TASK INSTRUCTIONS:
Only the lines below, from the one with "27. Al3 Mg1" through the one with "29. Hf4 O7 S1", are to be written out, exactly.

BEGIN DATA TO USE

1. Nb1 O5 Ta1 in Pmc2₁, no. 26, -3% uniaxial strain parallel to [100]: SevenNet-0 (machine-learned potential) energy difference ΔE with respect to the unstrained lattice 9.386 meV atom⁻¹, uniaxial stress σ (positive in tension) -7.409 GPa
2. chalcopyrite silver indium disulfide in I4̄2d, no. 122, ε_biax = -3% in the (110) plane: SevenNet-l3i5 (machine-learned potential) energy difference ΔE with respect to the unstrained lattice 11.31 meV atom⁻¹, average in-plane stress (tensile positive) -2.349 GPa
3. Au1 Sn2 in I4/mmm, no. 139, ε_biax = -1.2% in the (001) plane: DFT (PBEsol) energy difference ΔE with respect to the unstrained lattice 2.349 meV atom⁻¹, average in-plane stress (tensile positive) -1.324 GPa
4. Ge1 O8 Si2 Zr1 in I4̄, no. 82, ε_biax = -0.75% in the (001) plane: rigid-ion Morse (force field) energy difference ΔE with respect to the unstrained lattice 2.049 meV atom⁻¹, average in-plane stress (tensile positive) -4.456 GPa
5. Mo3 S8 W1 in Imm2, no. 44, ε_biax = -2.25% in the (010) plane: PBE+D3(BJ) energy difference ΔE with respect to the unstrained lattice 16.99 meV atom⁻¹, average in-plane stress (tensile positive) -7.045 GPa
6. Ni1 Si4 Ti1 in R3̄m, no. 166, -3% uniaxial strain parallel to [11̄00]: SevenNet-0 (machine-learned potential) energy difference ΔE with respect to the unstrained lattice 2.812 meV atom⁻¹, uniaxial stress σ (positive in tension) -1.951 GPa
7. aluminum orthoniobate (AlNbO₄) in Imm2, no. 44, ε_biax = +3% in the (001) plane: DFT (PBE) energy difference ΔE with respect to the unstrained lattice 10.14 meV atom⁻¹, average in-plane stress (tensile positive) 3.228 GPa
8. 2H-carborundum in P6₃mc, no. 186, -1.5% axial strain along [0001] at fixed cross-section: Tersoff (force field) energy difference ΔE with respect to the unstrained lattice 4.102 meV atom⁻¹, uniaxial stress σ (positive in tension) -8.784 GPa
9. hexagonal close-packed metallic silver, ε_biax = +2.4% in the (101̄0) plane: PET-OMat-S (machine-learned potential) energy difference ΔE with respect to the unstrained lattice 6.467 meV atom⁻¹, average in-plane stress (tensile positive) 2.367 GPa
10. Ga2 Ti1 Zn1 in P4/mmm, no. 123, +1.5% uniaxial strain parallel to [001]: PET-OMat-S (machine-learned potential) energy difference ΔE with respect to the unstrained lattice 1.631 meV atom⁻¹, uniaxial stress σ (positive in tension) 2.283 GPa
11. Ba2 O9 Sr1 Ti3 in Cm, no. 8, ε_biax = +0.5% in the (001) plane: DFT (PBE) energy difference ΔE with respect to the unstrained lattice 0.379 meV atom⁻¹, average in-plane stress (tensile positive) 1.260 GPa
12. Cd2 Mg1 S1 Te2 in Imm2, no. 44, ε_biax = +3% in the (100) plane: DFT (LDA) energy difference ΔE with respect to the unstrained lattice 11.73 meV atom⁻¹, average in-plane stress (tensile positive) 2.184 GPa
13. B2NP in R3m, +1.5% biaxial strain in the (0001) plane, other dimensions held: DFT (PBE) energy difference ΔE with respect to the unstrained lattice 6.123 meV atom⁻¹, average in-plane stress (tensile positive) 7.349 GPa
14. Ga2TeSe in P3m1, +0.8% uniaxial strain along [11-20]: MACE-MPA-0+D3(BJ) (machine-learned potential) energy difference ΔE with respect to the unstrained lattice 0.337 meV atom⁻¹, uniaxial stress σ (positive in tension) 0.500 GPa
15. Cd2 S3 Se1 Zn2 in R3m, no. 160, -1.5% uniaxial strain parallel to [0001]: SevenNet-0+D3(BJ) (machine-learned potential) energy difference ΔE with respect to the unstrained lattice 1.283 meV atom⁻¹, uniaxial stress σ (positive in tension) -1.179 GPa
16. Co1 P2 Zr1 in P4/nmm, no. 129, +2% uniaxial strain parallel to [001]: MACE-MPA-0 (machine-learned potential) energy difference ΔE with respect to the unstrained lattice 2.578 meV atom⁻¹, uniaxial stress σ (positive in tension) 3.024 GPa
17. Ta2WMo3C6 in Cm, +4.5% uniaxial strain along [001]: PET-OMat-S (machine-learned potential) energy difference ΔE with respect to the unstrained lattice 19.63 meV atom⁻¹, uniaxial stress σ (positive in tension) 12.30 GPa
18. Al4 As5 Ga2 P1 in P3m1, no. 156, shear strain of +2.4% between the [0001] and [11̄00] directions: PBEsol+D3(BJ) energy difference ΔE with respect to the unstrained lattice 1.267 meV atom⁻¹, tangential stress 0.768 GPa
19. Sr2HfRuO6 in P4/mmm, -1.5% biaxial strain in the (110) plane: SevenNet-l3i5 (machine-learned potential) energy difference ΔE with respect to the unstrained lattice 6.802 meV atom⁻¹, average in-plane stress (tensile positive) -5.565 GPa
20. Ge9 Si3 Sn4 in P3m1, no. 156, +3% uniaxial strain parallel to [0001]: GFN1-xTB (tight binding) energy difference ΔE with respect to the unstrained lattice 6.341 meV atom⁻¹, uniaxial stress σ (positive in tension) 2.351 GPa
21. orthorhombic tridymite (SiO2) in C2221, -4.5% uniaxial strain along [010], other dimensions held: PET-OMAD-S (machine-learned potential) energy difference ΔE with respect to the unstrained lattice 6.706 meV atom⁻¹, uniaxial stress σ (positive in tension) -3.132 GPa
22. caesium calcium hydride (CsCaH₃) in Pm3̄m, no. 221, ε_biax = -1% in the (111) plane: CHGNet 0.3.0 (machine-learned potential) energy difference ΔE with respect to the unstrained lattice 0.351 meV atom⁻¹, average in-plane stress (tensile positive) -0.360 GPa
23. MgCuPCl in Pmm2, -1.5% uniaxial strain along [100]: SevenNet-0 (machine-learned potential) energy difference ΔE with respect to the unstrained lattice 0.417 meV atom⁻¹, uniaxial stress σ (positive in tension) -0.455 GPa
24. As5 In6 P1 in P3m1, no. 156, ε_biax = -1.2% in the (0001) plane: r²SCAN+D3(BJ)-ATM energy difference ΔE with respect to the unstrained lattice 3.290 meV atom⁻¹, average in-plane stress (tensile positive) -1.609 GPa
25. Ge1 O8 Si1 Sn2 in C2, no. 5, under biaxial strain of +1.5% in the (100) plane, other dimensions fixed: SevenNet-0 (machine-learned potential) energy difference ΔE with respect to the unstrained lattice 0.607 meV atom⁻¹, average in-plane stress (tensile positive) 0.361 GPa
26. Hf3 Si8 Ti5 in Pm, no. 6, ε_biax = +1.5% in the (001) plane: PET-MAD-S 1.6 (machine-learned potential) energy difference ΔE with respect to the unstrained lattice 6.446 meV atom⁻¹, average in-plane stress (tensile positive) 4.295 GPa
27. Al3 Mg1 in Cmmm, no. 65, under biaxial strain of +3% in the (001) plane, other dimensions fixed: PBE+D4 (remark: doubtful) energy difference ΔE with respect to the unstrained lattice 14.75 meV atom⁻¹
28. Al1 Bi2 Ga1 in P3m1, no. 156, ε_biax = +1% in the (0001) plane: DFT (PBEsol) energy difference ΔE with respect to the unstrained lattice 1.746 meV atom⁻¹, average in-plane stress (tensile positive) 0.893 GPa
29. Hf4 O7 S1 in P1, no. 1, +2% uniaxial strain parallel to [010]: SevenNet-l3i5 (machine-learned potential) energy difference ΔE with respect to the unstrained lattice 2.440 meV atom⁻¹, uniaxial stress σ (positive in tension) 3.206 GPa
30. α-trisilicon tetranitride, ε_biax = +0.5% in the (0001) plane: GFN1-xTB (tight binding) energy difference ΔE with respect to the unstrained lattice 0.617 meV atom⁻¹, average in-plane stress (tensile positive) 1.756 GPa
31. Ag1 La1 O2 in P6̄m2, no. 187, under biaxial strain of -4.5% in the (0001) plane, other dimensions fixed: PBEsol+D3 (remark: doubtful: it includes the strain energy of another functional's geometry) energy difference ΔE with respect to the unstrained lattice -6.483 meV atom⁻¹
32. vacancy-ordered double perovskite cesium hexachlorotellurate(IV), -1.6% uniaxial strain parallel to [110]: DFT (PBE) energy difference ΔE with respect to the unstrained lattice 0.760 meV atom⁻¹, uniaxial stress σ (positive in tension) -0.220 GPa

END DATA TO USE

SOLUTION TO THIS EXERCISE:
27. Al3 Mg1 in Cmmm, no. 65, under biaxial strain of +3% in the (001) plane, other dimensions fixed: PBE+D4 (remark: doubtful) energy difference ΔE with respect to the unstrained lattice 14.75 meV atom⁻¹
28. Al1 Bi2 Ga1 in P3m1, no. 156, ε_biax = +1% in the (0001) plane: DFT (PBEsol) energy difference ΔE with respect to the unstrained lattice 1.746 meV atom⁻¹, average in-plane stress (tensile positive) 0.893 GPa
29. Hf4 O7 S1 in P1, no. 1, +2% uniaxial strain parallel to [010]: SevenNet-l3i5 (machine-learned potential) energy difference ΔE with respect to the unstrained lattice 2.440 meV atom⁻¹, uniaxial stress σ (positive in tension) 3.206 GPa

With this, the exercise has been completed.